Among the lines of data below, reproduce only those from the one with "Sc3Hf2ZrN6, C2/m, -, DFT-HSE06, -, density" through the one with "ΔE_sub 2.93 eV", exactly as they stand, both ends included.

#### [Exercise inputs]

□ □ □ □ □

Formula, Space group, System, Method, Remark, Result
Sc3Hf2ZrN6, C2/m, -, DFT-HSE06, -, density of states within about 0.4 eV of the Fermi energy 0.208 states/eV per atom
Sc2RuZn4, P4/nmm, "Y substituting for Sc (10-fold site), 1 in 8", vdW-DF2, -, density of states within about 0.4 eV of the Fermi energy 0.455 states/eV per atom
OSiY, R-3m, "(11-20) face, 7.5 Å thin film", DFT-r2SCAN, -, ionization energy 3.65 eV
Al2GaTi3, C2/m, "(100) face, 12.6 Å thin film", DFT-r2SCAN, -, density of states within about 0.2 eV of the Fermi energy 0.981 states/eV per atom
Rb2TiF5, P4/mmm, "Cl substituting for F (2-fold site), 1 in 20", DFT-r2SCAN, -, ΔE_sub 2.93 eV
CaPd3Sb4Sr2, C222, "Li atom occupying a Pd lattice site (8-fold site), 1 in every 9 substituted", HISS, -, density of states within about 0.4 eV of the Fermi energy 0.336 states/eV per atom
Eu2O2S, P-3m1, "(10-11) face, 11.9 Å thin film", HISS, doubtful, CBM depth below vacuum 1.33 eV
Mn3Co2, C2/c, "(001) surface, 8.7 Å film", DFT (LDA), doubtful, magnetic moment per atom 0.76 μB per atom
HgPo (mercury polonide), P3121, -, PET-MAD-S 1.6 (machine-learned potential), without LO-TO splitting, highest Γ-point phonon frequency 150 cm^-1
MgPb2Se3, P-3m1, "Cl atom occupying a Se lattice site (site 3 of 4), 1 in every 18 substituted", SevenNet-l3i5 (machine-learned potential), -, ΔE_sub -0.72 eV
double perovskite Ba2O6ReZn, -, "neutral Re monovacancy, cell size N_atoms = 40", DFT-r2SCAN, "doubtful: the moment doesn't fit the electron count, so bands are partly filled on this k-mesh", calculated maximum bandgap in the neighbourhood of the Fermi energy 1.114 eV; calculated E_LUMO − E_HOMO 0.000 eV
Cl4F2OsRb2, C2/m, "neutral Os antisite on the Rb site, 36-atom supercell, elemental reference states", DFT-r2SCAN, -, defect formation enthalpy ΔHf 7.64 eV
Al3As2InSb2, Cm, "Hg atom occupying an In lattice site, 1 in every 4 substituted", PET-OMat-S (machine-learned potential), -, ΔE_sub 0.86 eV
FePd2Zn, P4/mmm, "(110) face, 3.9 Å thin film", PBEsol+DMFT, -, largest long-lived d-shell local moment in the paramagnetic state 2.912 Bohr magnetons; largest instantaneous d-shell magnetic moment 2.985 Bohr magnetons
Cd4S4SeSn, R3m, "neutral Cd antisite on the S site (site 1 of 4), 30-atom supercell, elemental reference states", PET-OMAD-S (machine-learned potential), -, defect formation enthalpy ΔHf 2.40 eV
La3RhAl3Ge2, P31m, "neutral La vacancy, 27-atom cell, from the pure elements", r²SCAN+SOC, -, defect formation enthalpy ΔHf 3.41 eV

□ □ □ □ □

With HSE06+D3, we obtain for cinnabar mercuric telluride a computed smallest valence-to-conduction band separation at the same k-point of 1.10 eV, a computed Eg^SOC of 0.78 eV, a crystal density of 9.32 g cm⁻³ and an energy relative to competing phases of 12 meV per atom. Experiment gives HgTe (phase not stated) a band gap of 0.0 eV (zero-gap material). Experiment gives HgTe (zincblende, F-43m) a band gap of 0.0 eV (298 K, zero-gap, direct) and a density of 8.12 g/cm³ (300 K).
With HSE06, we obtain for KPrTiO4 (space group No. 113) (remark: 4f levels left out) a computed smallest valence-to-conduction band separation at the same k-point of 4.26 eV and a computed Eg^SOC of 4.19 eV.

□ □ □ □ □

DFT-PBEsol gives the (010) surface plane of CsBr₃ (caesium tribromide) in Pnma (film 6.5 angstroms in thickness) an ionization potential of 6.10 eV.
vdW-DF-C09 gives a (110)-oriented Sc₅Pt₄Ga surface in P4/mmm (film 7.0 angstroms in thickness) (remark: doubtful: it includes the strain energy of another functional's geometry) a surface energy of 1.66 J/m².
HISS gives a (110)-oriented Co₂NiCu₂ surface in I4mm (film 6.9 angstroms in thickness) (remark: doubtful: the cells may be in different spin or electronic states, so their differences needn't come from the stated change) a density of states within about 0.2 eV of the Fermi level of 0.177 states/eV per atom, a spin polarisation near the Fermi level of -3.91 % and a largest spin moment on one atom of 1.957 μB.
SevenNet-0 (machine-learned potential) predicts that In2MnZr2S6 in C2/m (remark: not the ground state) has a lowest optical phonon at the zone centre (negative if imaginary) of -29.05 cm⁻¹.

□ □ □ □ □

#### [Result for this exercise]
Sc3Hf2ZrN6, C2/m, -, DFT-HSE06, -, density of states within about 0.4 eV of the Fermi energy 0.208 states/eV per atom
Sc2RuZn4, P4/nmm, "Y substituting for Sc (10-fold site), 1 in 8", vdW-DF2, -, density of states within about 0.4 eV of the Fermi energy 0.455 states/eV per atom
OSiY, R-3m, "(11-20) face, 7.5 Å thin film", DFT-r2SCAN, -, ionization energy 3.65 eV
Al2GaTi3, C2/m, "(100) face, 12.6 Å thin film", DFT-r2SCAN, -, density of states within about 0.2 eV of the Fermi energy 0.981 states/eV per atom
Rb2TiF5, P4/mmm, "Cl substituting for F (2-fold site), 1 in 20", DFT-r2SCAN, -, ΔE_sub 2.93 eV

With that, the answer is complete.